WHAT YOU ARE ASKED TO DO: For every line in the material below that holds "level", report the line.

INPUT:
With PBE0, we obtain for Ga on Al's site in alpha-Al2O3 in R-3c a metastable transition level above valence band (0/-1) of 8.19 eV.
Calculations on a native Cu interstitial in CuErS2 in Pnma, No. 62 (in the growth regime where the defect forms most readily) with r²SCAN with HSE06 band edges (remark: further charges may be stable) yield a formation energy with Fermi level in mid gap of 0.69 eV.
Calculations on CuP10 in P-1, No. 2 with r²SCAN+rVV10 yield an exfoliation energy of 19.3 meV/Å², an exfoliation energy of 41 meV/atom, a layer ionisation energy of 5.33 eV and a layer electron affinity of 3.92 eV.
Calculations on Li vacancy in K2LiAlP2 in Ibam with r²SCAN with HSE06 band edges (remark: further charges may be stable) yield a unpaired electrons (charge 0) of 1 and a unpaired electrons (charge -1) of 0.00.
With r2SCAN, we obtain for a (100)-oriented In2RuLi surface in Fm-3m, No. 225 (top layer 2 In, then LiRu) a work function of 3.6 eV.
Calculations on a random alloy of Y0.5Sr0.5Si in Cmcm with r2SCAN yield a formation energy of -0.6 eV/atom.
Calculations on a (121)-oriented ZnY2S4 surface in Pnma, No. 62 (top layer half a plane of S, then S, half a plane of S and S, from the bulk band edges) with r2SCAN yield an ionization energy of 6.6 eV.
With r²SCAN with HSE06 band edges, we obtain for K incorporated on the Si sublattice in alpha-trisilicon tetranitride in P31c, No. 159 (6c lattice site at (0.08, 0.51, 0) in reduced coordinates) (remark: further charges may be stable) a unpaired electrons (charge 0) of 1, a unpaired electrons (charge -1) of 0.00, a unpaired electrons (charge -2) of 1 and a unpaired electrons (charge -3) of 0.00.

REPLY:
With PBE0, we obtain for Ga on Al's site in alpha-Al2O3 in R-3c a metastable transition level above valence band (0/-1) of 8.19 eV.
Calculations on a native Cu interstitial in CuErS2 in Pnma, No. 62 (in the growth regime where the defect forms most readily) with r²SCAN with HSE06 band edges (remark: further charges may be stable) yield a formation energy with Fermi level in mid gap of 0.69 eV.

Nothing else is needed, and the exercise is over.